ASSIGNMENT: If a line contains "gas-phase reaction CH3C(CH2)OH", it is the last one to write out; begin with the first line of the records and copy each exactly.

DATA SHOWN:

○ ○ ○ ○ ○

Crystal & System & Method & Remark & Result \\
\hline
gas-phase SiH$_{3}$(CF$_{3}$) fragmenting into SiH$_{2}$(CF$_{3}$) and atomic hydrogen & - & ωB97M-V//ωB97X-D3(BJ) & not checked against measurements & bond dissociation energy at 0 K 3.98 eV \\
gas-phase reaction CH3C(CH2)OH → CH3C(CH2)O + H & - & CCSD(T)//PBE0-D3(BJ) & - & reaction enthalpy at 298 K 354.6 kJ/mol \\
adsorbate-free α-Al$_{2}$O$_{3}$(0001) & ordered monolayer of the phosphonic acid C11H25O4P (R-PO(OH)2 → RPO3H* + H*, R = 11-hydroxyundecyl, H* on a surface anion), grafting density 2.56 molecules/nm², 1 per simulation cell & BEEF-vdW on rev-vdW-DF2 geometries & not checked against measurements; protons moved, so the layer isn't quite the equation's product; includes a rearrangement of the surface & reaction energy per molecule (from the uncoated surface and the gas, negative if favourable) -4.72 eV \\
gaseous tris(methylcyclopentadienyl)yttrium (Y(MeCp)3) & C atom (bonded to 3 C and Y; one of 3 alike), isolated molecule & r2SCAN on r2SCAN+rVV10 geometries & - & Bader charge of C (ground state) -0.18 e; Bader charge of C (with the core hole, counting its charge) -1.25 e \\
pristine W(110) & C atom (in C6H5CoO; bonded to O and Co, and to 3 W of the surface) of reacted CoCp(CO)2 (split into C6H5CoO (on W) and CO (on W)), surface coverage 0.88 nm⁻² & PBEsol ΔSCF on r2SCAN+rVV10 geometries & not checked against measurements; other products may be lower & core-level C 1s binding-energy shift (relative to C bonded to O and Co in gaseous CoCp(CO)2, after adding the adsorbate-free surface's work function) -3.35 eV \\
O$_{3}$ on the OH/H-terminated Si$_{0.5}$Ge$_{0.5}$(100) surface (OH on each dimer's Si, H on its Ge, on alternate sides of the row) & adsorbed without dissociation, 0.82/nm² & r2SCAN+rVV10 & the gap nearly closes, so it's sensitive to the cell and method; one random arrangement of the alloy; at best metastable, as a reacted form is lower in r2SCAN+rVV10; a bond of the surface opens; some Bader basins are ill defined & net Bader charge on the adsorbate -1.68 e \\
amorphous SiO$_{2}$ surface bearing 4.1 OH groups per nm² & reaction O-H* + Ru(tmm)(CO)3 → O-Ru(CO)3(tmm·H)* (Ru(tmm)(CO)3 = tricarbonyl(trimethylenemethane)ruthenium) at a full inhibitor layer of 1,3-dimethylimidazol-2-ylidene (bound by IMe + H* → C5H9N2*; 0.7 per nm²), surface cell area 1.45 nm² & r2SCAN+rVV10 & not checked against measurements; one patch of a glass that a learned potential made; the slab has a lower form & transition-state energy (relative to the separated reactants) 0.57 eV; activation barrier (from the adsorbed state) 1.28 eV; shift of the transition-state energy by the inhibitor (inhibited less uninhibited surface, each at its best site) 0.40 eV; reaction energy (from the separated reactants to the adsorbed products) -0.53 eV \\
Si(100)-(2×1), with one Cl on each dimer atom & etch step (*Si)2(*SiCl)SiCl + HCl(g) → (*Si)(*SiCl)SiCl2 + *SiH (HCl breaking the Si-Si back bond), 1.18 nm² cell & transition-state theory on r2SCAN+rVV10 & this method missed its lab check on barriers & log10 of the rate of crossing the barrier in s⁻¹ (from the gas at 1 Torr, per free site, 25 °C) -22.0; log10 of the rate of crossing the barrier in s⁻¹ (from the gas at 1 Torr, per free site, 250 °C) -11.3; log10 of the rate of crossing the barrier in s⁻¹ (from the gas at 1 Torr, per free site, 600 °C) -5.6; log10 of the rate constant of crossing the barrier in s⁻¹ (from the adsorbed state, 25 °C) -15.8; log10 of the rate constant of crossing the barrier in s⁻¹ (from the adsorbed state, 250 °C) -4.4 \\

○ ○ ○ ○ ○

EXERCISE ANSWER:
Crystal & System & Method & Remark & Result \\
\hline
gas-phase SiH$_{3}$(CF$_{3}$) fragmenting into SiH$_{2}$(CF$_{3}$) and atomic hydrogen & - & ωB97M-V//ωB97X-D3(BJ) & not checked against measurements & bond dissociation energy at 0 K 3.98 eV \\
gas-phase reaction CH3C(CH2)OH → CH3C(CH2)O + H & - & CCSD(T)//PBE0-D3(BJ) & - & reaction enthalpy at 298 K 354.6 kJ/mol \\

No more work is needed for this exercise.